## Exercise
Output the records in full, exactly as given.

## Stored data
With rVV10, we obtain for a sheet of InPbClI2 [Cmcm] (3 layers) an EA of 3.50 eV.

Calculations on the (112̄0) surface plane of SrLaAsS [R3m, rhombohedral] (d_slab = 8.6 Å) with SCAN (remark: doubtful: it includes the strain energy of another functional's geometry) yield a γ_surf of 0.97 J m⁻².

Calculations on Ta₃W₃Si₂Ge [P6̄2m, hexagonal] with AM05 yield an electronic DOS in a window of about ±0.4 eV centered on the Fermi energy of 0.382 states/eV per atom.

Calculations on a neutral vacant Al site (next to 4 Al, 4 Ta and 4 Ti) in Ti₂TaAl₃ [Cmmm, orthorhombic] (36-atom supercell) with r2SCAN+D3(BJ) yield an electronic DOS in a window of about ±0.4 eV centered on the Fermi energy of 0.652 states/eV per atom.

With HSE06, we obtain for the (100) surface plane of La₆ZnIn₅ [Cmmm, orthorhombic] (d_slab = 8.2 Å) a vacuum work function of 3.46 eV.

With PBEsol, we obtain for Ag₂In₅Sn [Cm, monoclinic] a formation energy of 0.02 eV/atom.

With PBEsol, we obtain for the (112̄0) surface plane of ZnAlPS [R3m, rhombohedral] (d_slab = 13.4 Å) a γ_surf of 0.75 J m⁻².

With r2SCAN+SOC, we obtain for Ge substituting for C in rock-salt TiC [Fm-3m] (1 in 27) an electronic DOS in a window of about ±0.4 eV centered on the Fermi energy of 0.152 states/eV per atom.

Calculations on a neutral F vacancy (6-fold site) in CsK2PdF5 [P4/mbm] (36-atom cell) with r2SCANh yield a theoretical max. energy gap near EF of 2.908 eV, a theoretical energy gap between occupied and unoccupied states of 2.908 eV, a net magnetic moment of the simulation cell (spin only) of 1 μB and a largest atomic spin magnetic moment of 0.660 μB.

Calculations on a neutral vacant Pd site in Pt₂Pd [I4/mmm, tetragonal] (in the palladium-rich limit, using a cell of 27 atoms) with PBEsol yield an E_f of 1.33 eV.

With r2SCAN+D3(BJ)-ATM, we obtain for the (110) surface plane of TaW₂Mo [P4mm, tetragonal] (d_slab = 4.5 Å) a γ_surf of 3.49 J m⁻².

With LDA (VWN), we obtain for a neutral Ag vacancy in Mo3Ag [Cmmm] (36-atom cell) an electronic DOS in a window of about ±0.4 eV centered on the Fermi energy of 0.736 states/eV per atom.

With r²SCAN, we obtain for the (010) surface plane of PdAuAg₄ [C2/m, monoclinic] (d_slab = 4.1 Å) a vacuum work function of 4.61 eV.

With r²SCAN, we obtain for a Ta atom occupying a W lattice site (site 5 of 5) in W₅MoN₆ [P3m1, trigonal] (site fraction 1/20) a cell length a of 2.917 Å, a lattice parameter c of 19.11 Å, an average distance from the dopant site to its 4 nearest neighbors of 2.078 Å and an atomic volume change ΔΩ/Ω0 of 0.466 %.

With MACE-MPA-0 (machine-learned potential), we obtain for Mg₂Zn₃S₄Se [Cm, monoclinic] an atomic volume of 22.1 Å3/atom.

With r²SCAN, we obtain for a Ge atom occupying a Si lattice site (site 2 of 2) in 4H-SiC [P6₃mc, hexagonal] (site fraction 1/16) a cell length a of 3.087 Å, a lattice parameter c of 10.11 Å, an average distance from the dopant site to its 4 nearest neighbors of 1.952 Å and an atomic volume change ΔΩ/Ω0 of 0.909 %.

Calculations on a neutral vacant Si site (site 3 of 5) in Si₅C [P2/m, monoclinic] (in the silicon-rich limit, using a cell of 24 atoms) with PET-OMAD-S (machine-learned potential) yield an E_f of 1.14 eV.

Calculations on the (11-20) surface of Pb4SnS5 [R-3m] (6.2 Å film) with PBEsol yield a theoretical Eg^dir of 0.523 eV.

With PBEsol, we obtain for AgCu₂I₄ [P4̄2m, tetragonal] an electronic DOS in a window of about ±0.4 eV centered on the Fermi energy of 0.709 states/eV per atom.

With HISS, we obtain for Li substituting for Cu (5-fold site) in Sr2Cu3InSn4 [P-4m2] (1 in 12) an electronic DOS in a window of about ±0.4 eV centered on the Fermi energy of 0.257 states/eV per atom.

With r²SCAN, we obtain for Ti7CuAl6 [P2/m] an electronic DOS in a window of about ±0.4 eV centered on the Fermi energy of 0.856 states/eV per atom.

With EAM (force field), we obtain for CoCu₈ [I4/mmm, tetragonal] a single-crystal elastic constant C44 of 79.71 GPa, a highest zone-center phonon frequency of the computed cell of 246.4 cm-1, a Poisson's ratio from the Hill-averaged bulk and shear moduli of 0.332, a polycrystalline longitudinal elastic wave velocity vl of 4.763 km/s, a polycrystalline transverse sound velocity of 2.391 km/s and a Debye temperature from elastic wave velocities of 351.1 K.

Calculations on Ti₂NbRh₃ [P4/mmm, tetragonal] with PBEsol yield a lowest optical phonon frequency at Γ (imaginary shown as negative) of 86.35 cm-1.

With rev-vdW-DF2, we obtain for the neutral Li interstitial in Sn₄S₄Se₃Te [Pm, monoclinic] (24-atom supercell) an electronic DOS in a window of about ±0.4 eV centered on the Fermi energy of 0.192 states/eV per atom.

With SOGGA, we obtain for a C atom occupying a N lattice site (site 3 of 4) in ordered Sc₀.₆₂₅Al₀.₃₇₅N [R3̄m, rhombohedral] (4.17% C doping) (remark: doubtful: the moment doesn't fit the electron count, so bands are partly filled on this k-mesh) a theoretical energy gap between occupied and unoccupied states of 0.000 eV.

With r²SCAN, we obtain for a N atom occupying an O lattice site (site 1 of 4) in LiScAs₂O₇ [C2, monoclinic] (site fraction 1/21) a theoretical max. energy gap near EF of 2.822 eV and a theoretical energy gap between occupied and unoccupied states of 1.733 eV.

Calculations on the (100) surface plane of Hf₂Rh₂In [P4/mbm, tetragonal] (d_slab = 11.3 Å) with BLYP (remark: doubtful: it includes the strain energy of another functional's geometry) yield a γ_surf of 1.30 J m⁻².

With PBEsol, we obtain for the (001) surface plane of Pt₃Sn₂ [Pnma, orthorhombic] (d_slab = 8.8 Å) (remark: doubtful) an electronic DOS in a window of about ±0.2 eV centered on the Fermi energy of 0.592 states/eV per atom.

Calculations on the (001) surface of BaPd4Ge4 [I4/m] (4.8 Å film) with HSE06 (remark: doubtful: it includes the strain energy of another functional's geometry) yield a γ_surf of 0.68 J m⁻².

Calculations on Sc3Rh2Al [P4/mmm] with HISS+SOC (remark: doubtful) yield an electronic DOS in a window of about ±0.2 eV centered on the Fermi energy of 0.254 states/eV per atom.

With PBEsol, we obtain for a Co atom occupying a Ge lattice site in Y₅Ge₃ [P6₃/mcm, hexagonal] (8.33% Co doping) an electronic DOS in a window of about ±0.4 eV centered on the Fermi energy of 0.717 states/eV per atom.

With r2SCAN+D3(BJ), we obtain for the (010) surface of Ba2HfOS3 [Immm] (10.0 Å film) an EA of 2.43 eV.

## Task result
With rVV10, we obtain for a sheet of InPbClI2 [Cmcm] (3 layers) an EA of 3.50 eV.

Calculations on the (112̄0) surface plane of SrLaAsS [R3m, rhombohedral] (d_slab = 8.6 Å) with SCAN (remark: doubtful: it includes the strain energy of another functional's geometry) yield a γ_surf of 0.97 J m⁻².

Calculations on Ta₃W₃Si₂Ge [P6̄2m, hexagonal] with AM05 yield an electronic DOS in a window of about ±0.4 eV centered on the Fermi energy of 0.382 states/eV per atom.

Calculations on a neutral vacant Al site (next to 4 Al, 4 Ta and 4 Ti) in Ti₂TaAl₃ [Cmmm, orthorhombic] (36-atom supercell) with r2SCAN+D3(BJ) yield an electronic DOS in a window of about ±0.4 eV centered on the Fermi energy of 0.652 states/eV per atom.

With HSE06, we obtain for the (100) surface plane of La₆ZnIn₅ [Cmmm, orthorhombic] (d_slab = 8.2 Å) a vacuum work function of 3.46 eV.

With PBEsol, we obtain for Ag₂In₅Sn [Cm, monoclinic] a formation energy of 0.02 eV/atom.

With PBEsol, we obtain for the (112̄0) surface plane of ZnAlPS [R3m, rhombohedral] (d_slab = 13.4 Å) a γ_surf of 0.75 J m⁻².

With r2SCAN+SOC, we obtain for Ge substituting for C in rock-salt TiC [Fm-3m] (1 in 27) an electronic DOS in a window of about ±0.4 eV centered on the Fermi energy of 0.152 states/eV per atom.

Calculations on a neutral F vacancy (6-fold site) in CsK2PdF5 [P4/mbm] (36-atom cell) with r2SCANh yield a theoretical max. energy gap near EF of 2.908 eV, a theoretical energy gap between occupied and unoccupied states of 2.908 eV, a net magnetic moment of the simulation cell (spin only) of 1 μB and a largest atomic spin magnetic moment of 0.660 μB.

Calculations on a neutral vacant Pd site in Pt₂Pd [I4/mmm, tetragonal] (in the palladium-rich limit, using a cell of 27 atoms) with PBEsol yield an E_f of 1.33 eV.

With r2SCAN+D3(BJ)-ATM, we obtain for the (110) surface plane of TaW₂Mo [P4mm, tetragonal] (d_slab = 4.5 Å) a γ_surf of 3.49 J m⁻².

With LDA (VWN), we obtain for a neutral Ag vacancy in Mo3Ag [Cmmm] (36-atom cell) an electronic DOS in a window of about ±0.4 eV centered on the Fermi energy of 0.736 states/eV per atom.

With r²SCAN, we obtain for the (010) surface plane of PdAuAg₄ [C2/m, monoclinic] (d_slab = 4.1 Å) a vacuum work function of 4.61 eV.

With r²SCAN, we obtain for a Ta atom occupying a W lattice site (site 5 of 5) in W₅MoN₆ [P3m1, trigonal] (site fraction 1/20) a cell length a of 2.917 Å, a lattice parameter c of 19.11 Å, an average distance from the dopant site to its 4 nearest neighbors of 2.078 Å and an atomic volume change ΔΩ/Ω0 of 0.466 %.

With MACE-MPA-0 (machine-learned potential), we obtain for Mg₂Zn₃S₄Se [Cm, monoclinic] an atomic volume of 22.1 Å3/atom.

With r²SCAN, we obtain for a Ge atom occupying a Si lattice site (site 2 of 2) in 4H-SiC [P6₃mc, hexagonal] (site fraction 1/16) a cell length a of 3.087 Å, a lattice parameter c of 10.11 Å, an average distance from the dopant site to its 4 nearest neighbors of 1.952 Å and an atomic volume change ΔΩ/Ω0 of 0.909 %.

Calculations on a neutral vacant Si site (site 3 of 5) in Si₅C [P2/m, monoclinic] (in the silicon-rich limit, using a cell of 24 atoms) with PET-OMAD-S (machine-learned potential) yield an E_f of 1.14 eV.

Calculations on the (11-20) surface of Pb4SnS5 [R-3m] (6.2 Å film) with PBEsol yield a theoretical Eg^dir of 0.523 eV.

With PBEsol, we obtain for AgCu₂I₄ [P4̄2m, tetragonal] an electronic DOS in a window of about ±0.4 eV centered on the Fermi energy of 0.709 states/eV per atom.

With HISS, we obtain for Li substituting for Cu (5-fold site) in Sr2Cu3InSn4 [P-4m2] (1 in 12) an electronic DOS in a window of about ±0.4 eV centered on the Fermi energy of 0.257 states/eV per atom.

With r²SCAN, we obtain for Ti7CuAl6 [P2/m] an electronic DOS in a window of about ±0.4 eV centered on the Fermi energy of 0.856 states/eV per atom.

With EAM (force field), we obtain for CoCu₈ [I4/mmm, tetragonal] a single-crystal elastic constant C44 of 79.71 GPa, a highest zone-center phonon frequency of the computed cell of 246.4 cm-1, a Poisson's ratio from the Hill-averaged bulk and shear moduli of 0.332, a polycrystalline longitudinal elastic wave velocity vl of 4.763 km/s, a polycrystalline transverse sound velocity of 2.391 km/s and a Debye temperature from elastic wave velocities of 351.1 K.

Calculations on Ti₂NbRh₃ [P4/mmm, tetragonal] with PBEsol yield a lowest optical phonon frequency at Γ (imaginary shown as negative) of 86.35 cm-1.

With rev-vdW-DF2, we obtain for the neutral Li interstitial in Sn₄S₄Se₃Te [Pm, monoclinic] (24-atom supercell) an electronic DOS in a window of about ±0.4 eV centered on the Fermi energy of 0.192 states/eV per atom.

With SOGGA, we obtain for a C atom occupying a N lattice site (site 3 of 4) in ordered Sc₀.₆₂₅Al₀.₃₇₅N [R3̄m, rhombohedral] (4.17% C doping) (remark: doubtful: the moment doesn't fit the electron count, so bands are partly filled on this k-mesh) a theoretical energy gap between occupied and unoccupied states of 0.000 eV.

With r²SCAN, we obtain for a N atom occupying an O lattice site (site 1 of 4) in LiScAs₂O₇ [C2, monoclinic] (site fraction 1/21) a theoretical max. energy gap near EF of 2.822 eV and a theoretical energy gap between occupied and unoccupied states of 1.733 eV.

Calculations on the (100) surface plane of Hf₂Rh₂In [P4/mbm, tetragonal] (d_slab = 11.3 Å) with BLYP (remark: doubtful: it includes the strain energy of another functional's geometry) yield a γ_surf of 1.30 J m⁻².

With PBEsol, we obtain for the (001) surface plane of Pt₃Sn₂ [Pnma, orthorhombic] (d_slab = 8.8 Å) (remark: doubtful) an electronic DOS in a window of about ±0.2 eV centered on the Fermi energy of 0.592 states/eV per atom.

Calculations on the (001) surface of BaPd4Ge4 [I4/m] (4.8 Å film) with HSE06 (remark: doubtful: it includes the strain energy of another functional's geometry) yield a γ_surf of 0.68 J m⁻².

Calculations on Sc3Rh2Al [P4/mmm] with HISS+SOC (remark: doubtful) yield an electronic DOS in a window of about ±0.2 eV centered on the Fermi energy of 0.254 states/eV per atom.

With PBEsol, we obtain for a Co atom occupying a Ge lattice site in Y₅Ge₃ [P6₃/mcm, hexagonal] (8.33% Co doping) an electronic DOS in a window of about ±0.4 eV centered on the Fermi energy of 0.717 states/eV per atom.

With r2SCAN+D3(BJ), we obtain for the (010) surface of Ba2HfOS3 [Immm] (10.0 Å film) an EA of 2.43 eV.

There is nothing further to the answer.